▸ Directions
Whenever the word "edges" appears in a line of the data below, copy that line.

▸ Data excerpts
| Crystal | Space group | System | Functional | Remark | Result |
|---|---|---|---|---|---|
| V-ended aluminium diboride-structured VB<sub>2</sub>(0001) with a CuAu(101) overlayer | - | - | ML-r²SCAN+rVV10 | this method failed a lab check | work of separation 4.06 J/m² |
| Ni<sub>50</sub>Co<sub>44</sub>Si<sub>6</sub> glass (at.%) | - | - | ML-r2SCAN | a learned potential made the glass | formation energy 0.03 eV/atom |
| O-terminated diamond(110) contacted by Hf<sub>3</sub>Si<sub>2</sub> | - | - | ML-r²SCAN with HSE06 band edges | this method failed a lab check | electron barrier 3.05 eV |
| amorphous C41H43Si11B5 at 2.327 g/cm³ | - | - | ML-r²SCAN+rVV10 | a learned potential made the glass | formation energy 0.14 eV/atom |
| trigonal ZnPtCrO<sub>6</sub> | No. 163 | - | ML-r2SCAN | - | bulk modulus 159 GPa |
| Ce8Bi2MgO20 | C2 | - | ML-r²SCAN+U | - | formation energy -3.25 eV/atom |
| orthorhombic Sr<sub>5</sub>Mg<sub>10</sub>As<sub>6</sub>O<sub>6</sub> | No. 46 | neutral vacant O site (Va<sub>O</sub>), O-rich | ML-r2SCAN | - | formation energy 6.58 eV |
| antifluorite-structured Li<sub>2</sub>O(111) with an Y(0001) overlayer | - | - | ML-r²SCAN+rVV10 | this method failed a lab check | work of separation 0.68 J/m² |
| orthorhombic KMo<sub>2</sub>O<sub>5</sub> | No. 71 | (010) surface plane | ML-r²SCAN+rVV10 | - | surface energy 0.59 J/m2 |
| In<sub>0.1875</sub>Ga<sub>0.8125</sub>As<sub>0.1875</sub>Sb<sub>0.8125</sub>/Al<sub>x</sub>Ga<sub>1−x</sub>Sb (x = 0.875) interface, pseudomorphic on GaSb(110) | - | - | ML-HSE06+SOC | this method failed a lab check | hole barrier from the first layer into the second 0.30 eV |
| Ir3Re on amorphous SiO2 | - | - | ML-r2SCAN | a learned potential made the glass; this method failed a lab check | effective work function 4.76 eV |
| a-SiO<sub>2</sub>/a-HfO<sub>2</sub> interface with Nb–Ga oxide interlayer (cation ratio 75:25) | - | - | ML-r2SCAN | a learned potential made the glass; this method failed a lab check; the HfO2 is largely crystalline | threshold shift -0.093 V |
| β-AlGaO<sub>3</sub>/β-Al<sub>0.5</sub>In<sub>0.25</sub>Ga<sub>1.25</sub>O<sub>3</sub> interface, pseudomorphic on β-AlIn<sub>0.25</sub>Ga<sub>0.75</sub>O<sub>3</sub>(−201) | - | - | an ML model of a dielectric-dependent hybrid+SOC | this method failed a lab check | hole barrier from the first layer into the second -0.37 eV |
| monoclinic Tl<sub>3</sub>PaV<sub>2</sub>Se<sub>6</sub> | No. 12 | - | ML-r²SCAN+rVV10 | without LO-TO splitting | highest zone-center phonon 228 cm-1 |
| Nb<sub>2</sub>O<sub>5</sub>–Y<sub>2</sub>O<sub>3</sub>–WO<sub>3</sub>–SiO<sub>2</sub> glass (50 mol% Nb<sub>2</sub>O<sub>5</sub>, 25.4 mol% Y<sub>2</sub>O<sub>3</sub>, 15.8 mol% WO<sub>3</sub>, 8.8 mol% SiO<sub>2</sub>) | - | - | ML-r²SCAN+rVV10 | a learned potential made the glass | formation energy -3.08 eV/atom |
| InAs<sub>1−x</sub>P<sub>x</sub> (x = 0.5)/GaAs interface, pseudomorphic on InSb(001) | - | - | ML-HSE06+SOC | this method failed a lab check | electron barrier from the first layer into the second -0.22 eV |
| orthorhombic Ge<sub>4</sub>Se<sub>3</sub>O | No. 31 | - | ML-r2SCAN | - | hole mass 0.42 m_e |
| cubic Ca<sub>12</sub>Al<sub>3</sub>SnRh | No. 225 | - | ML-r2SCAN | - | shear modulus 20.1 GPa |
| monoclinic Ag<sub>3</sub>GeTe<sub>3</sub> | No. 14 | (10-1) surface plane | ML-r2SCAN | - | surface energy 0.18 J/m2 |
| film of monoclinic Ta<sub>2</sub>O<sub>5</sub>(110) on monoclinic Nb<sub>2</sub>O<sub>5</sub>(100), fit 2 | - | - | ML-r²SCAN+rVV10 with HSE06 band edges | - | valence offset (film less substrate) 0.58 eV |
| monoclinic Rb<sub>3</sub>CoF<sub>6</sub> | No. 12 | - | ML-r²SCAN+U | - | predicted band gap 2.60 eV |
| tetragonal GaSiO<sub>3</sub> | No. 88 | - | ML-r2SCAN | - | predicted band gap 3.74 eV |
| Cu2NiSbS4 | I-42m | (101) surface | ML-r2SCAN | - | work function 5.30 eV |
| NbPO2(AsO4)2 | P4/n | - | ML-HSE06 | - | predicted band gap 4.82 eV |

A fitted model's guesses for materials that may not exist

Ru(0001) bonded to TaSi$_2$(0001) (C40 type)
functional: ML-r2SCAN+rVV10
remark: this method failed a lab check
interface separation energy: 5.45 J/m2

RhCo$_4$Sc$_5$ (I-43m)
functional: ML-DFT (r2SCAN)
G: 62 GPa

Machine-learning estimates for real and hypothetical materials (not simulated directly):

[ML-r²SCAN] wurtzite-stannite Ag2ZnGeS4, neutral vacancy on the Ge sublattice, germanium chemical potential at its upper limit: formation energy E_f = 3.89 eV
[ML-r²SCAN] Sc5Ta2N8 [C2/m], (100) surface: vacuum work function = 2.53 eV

▸ Exercise solution
| O-terminated diamond(110) contacted by Hf<sub>3</sub>Si<sub>2</sub> | - | - | ML-r²SCAN with HSE06 band edges | this method failed a lab check | electron barrier 3.05 eV |
| film of monoclinic Ta<sub>2</sub>O<sub>5</sub>(110) on monoclinic Nb<sub>2</sub>O<sub>5</sub>(100), fit 2 | - | - | ML-r²SCAN+rVV10 with HSE06 band edges | - | valence offset (film less substrate) 0.58 eV |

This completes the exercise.